WHAT IS EXPECTED: Return the following from the records below: each line, word for word, starting with the line that contains "Substitutional Cd on" and going on through the line that contains "Within r2SCAN+SOC, substitutional Ge", with nothing outside that range.

Stored data:
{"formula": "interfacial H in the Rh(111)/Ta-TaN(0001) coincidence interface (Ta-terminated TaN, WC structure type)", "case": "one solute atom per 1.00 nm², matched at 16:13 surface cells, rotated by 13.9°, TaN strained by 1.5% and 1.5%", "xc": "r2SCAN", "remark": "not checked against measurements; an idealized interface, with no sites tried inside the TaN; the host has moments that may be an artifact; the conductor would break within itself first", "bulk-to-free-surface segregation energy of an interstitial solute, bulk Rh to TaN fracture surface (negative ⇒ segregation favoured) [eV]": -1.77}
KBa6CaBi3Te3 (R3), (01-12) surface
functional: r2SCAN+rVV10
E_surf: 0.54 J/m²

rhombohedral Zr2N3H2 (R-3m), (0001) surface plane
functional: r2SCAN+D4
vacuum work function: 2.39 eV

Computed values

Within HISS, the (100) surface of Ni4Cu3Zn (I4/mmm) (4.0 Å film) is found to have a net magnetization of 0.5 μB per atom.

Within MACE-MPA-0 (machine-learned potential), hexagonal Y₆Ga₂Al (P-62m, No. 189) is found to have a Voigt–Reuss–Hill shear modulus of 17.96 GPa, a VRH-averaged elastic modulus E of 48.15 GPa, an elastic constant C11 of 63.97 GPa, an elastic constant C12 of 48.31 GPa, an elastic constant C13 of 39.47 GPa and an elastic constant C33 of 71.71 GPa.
--
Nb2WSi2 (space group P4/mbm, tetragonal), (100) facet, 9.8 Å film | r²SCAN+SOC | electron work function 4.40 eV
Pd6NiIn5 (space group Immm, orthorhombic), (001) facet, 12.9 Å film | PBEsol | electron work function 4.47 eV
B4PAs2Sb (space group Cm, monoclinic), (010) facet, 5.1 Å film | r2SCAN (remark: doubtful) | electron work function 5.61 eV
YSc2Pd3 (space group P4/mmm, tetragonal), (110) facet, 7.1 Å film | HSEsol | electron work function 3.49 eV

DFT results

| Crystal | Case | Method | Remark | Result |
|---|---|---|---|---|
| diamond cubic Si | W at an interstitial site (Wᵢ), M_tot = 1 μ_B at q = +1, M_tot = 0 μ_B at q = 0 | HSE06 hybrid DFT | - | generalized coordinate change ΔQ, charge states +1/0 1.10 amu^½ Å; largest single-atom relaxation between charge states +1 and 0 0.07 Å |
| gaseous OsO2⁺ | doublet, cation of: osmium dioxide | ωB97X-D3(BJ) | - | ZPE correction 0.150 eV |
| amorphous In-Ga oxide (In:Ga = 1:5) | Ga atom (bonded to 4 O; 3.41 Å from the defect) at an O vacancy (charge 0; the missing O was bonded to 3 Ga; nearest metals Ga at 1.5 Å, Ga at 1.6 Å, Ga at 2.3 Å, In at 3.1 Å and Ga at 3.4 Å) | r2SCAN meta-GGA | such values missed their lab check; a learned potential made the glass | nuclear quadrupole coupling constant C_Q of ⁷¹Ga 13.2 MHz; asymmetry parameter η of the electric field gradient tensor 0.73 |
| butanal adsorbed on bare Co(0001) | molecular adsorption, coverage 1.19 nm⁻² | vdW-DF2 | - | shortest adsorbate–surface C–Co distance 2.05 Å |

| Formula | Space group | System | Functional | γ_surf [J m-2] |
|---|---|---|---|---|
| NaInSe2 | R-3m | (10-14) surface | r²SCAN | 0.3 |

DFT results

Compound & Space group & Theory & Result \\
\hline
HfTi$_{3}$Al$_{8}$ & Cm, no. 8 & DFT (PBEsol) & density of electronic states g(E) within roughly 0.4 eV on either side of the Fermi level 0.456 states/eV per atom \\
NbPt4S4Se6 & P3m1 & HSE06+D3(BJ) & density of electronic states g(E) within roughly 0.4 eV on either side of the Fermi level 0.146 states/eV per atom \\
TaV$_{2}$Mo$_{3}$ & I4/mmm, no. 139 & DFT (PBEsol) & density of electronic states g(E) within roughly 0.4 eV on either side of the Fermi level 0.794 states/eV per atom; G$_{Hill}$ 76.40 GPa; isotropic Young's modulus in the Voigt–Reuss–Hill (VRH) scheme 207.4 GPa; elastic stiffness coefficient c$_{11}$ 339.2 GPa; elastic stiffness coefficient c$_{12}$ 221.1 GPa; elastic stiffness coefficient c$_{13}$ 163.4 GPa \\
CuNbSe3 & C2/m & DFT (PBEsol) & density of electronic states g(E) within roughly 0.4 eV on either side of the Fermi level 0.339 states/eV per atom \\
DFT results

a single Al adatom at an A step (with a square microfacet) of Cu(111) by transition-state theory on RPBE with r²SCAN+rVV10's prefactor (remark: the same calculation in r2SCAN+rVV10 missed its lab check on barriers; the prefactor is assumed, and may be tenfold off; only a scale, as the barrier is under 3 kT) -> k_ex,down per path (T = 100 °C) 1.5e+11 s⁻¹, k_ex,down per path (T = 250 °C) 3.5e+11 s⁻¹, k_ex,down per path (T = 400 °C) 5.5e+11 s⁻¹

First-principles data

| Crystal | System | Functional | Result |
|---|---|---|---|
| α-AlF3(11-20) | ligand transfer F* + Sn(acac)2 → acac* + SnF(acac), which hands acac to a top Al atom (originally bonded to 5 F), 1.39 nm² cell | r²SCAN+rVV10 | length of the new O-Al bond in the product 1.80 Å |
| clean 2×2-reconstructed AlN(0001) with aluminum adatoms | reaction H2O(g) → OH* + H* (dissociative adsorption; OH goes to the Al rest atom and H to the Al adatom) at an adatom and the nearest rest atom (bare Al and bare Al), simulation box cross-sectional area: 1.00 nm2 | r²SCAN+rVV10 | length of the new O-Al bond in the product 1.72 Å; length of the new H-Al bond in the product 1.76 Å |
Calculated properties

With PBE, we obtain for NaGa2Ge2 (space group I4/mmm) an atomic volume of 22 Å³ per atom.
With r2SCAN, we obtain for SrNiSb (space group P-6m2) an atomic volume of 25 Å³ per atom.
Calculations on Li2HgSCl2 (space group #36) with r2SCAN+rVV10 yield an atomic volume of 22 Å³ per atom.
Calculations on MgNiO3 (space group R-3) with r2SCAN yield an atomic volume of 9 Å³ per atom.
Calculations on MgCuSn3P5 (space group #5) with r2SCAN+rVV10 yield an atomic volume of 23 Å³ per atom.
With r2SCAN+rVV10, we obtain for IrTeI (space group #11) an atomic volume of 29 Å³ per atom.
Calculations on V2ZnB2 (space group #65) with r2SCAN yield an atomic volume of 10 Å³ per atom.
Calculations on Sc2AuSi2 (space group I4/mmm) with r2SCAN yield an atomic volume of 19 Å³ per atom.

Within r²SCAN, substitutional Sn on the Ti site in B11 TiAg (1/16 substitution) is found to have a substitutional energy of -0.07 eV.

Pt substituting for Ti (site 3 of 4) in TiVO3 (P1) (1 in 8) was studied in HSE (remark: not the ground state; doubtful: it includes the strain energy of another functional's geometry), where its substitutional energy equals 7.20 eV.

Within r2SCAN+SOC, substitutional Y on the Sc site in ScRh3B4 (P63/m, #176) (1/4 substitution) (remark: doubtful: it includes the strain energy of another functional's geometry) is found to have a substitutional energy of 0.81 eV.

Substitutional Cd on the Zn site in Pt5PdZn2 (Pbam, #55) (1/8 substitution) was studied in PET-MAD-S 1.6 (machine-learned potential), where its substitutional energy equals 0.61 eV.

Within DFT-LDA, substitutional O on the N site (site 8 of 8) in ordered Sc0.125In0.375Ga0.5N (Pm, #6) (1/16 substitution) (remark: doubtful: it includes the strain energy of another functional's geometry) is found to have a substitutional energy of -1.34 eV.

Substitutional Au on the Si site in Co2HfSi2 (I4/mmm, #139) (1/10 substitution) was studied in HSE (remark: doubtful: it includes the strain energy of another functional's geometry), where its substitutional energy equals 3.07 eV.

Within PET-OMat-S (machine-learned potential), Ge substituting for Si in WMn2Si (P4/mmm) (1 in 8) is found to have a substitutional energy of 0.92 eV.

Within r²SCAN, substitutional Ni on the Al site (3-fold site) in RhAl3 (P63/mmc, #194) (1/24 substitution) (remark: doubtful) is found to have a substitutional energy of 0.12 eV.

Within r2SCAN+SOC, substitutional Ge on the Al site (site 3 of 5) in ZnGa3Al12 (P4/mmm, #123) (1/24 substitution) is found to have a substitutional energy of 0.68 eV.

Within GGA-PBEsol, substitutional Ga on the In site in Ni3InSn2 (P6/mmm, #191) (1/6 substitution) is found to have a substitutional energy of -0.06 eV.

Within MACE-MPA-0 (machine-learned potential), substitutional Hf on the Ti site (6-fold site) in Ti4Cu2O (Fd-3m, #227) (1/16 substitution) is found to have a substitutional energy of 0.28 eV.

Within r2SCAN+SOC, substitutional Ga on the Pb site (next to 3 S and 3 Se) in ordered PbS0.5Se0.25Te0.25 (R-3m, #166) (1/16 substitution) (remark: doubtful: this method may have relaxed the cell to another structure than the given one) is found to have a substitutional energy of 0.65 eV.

WRITTEN SOLUTION:
Substitutional Cd on the Zn site in Pt5PdZn2 (Pbam, #55) (1/8 substitution) was studied in PET-MAD-S 1.6 (machine-learned potential), where its substitutional energy equals 0.61 eV.

Within DFT-LDA, substitutional O on the N site (site 8 of 8) in ordered Sc0.125In0.375Ga0.5N (Pm, #6) (1/16 substitution) (remark: doubtful: it includes the strain energy of another functional's geometry) is found to have a substitutional energy of -1.34 eV.

Substitutional Au on the Si site in Co2HfSi2 (I4/mmm, #139) (1/10 substitution) was studied in HSE (remark: doubtful: it includes the strain energy of another functional's geometry), where its substitutional energy equals 3.07 eV.

Within PET-OMat-S (machine-learned potential), Ge substituting for Si in WMn2Si (P4/mmm) (1 in 8) is found to have a substitutional energy of 0.92 eV.

Within r²SCAN, substitutional Ni on the Al site (3-fold site) in RhAl3 (P63/mmc, #194) (1/24 substitution) (remark: doubtful) is found to have a substitutional energy of 0.12 eV.

Within r2SCAN+SOC, substitutional Ge on the Al site (site 3 of 5) in ZnGa3Al12 (P4/mmm, #123) (1/24 substitution) is found to have a substitutional energy of 0.68 eV.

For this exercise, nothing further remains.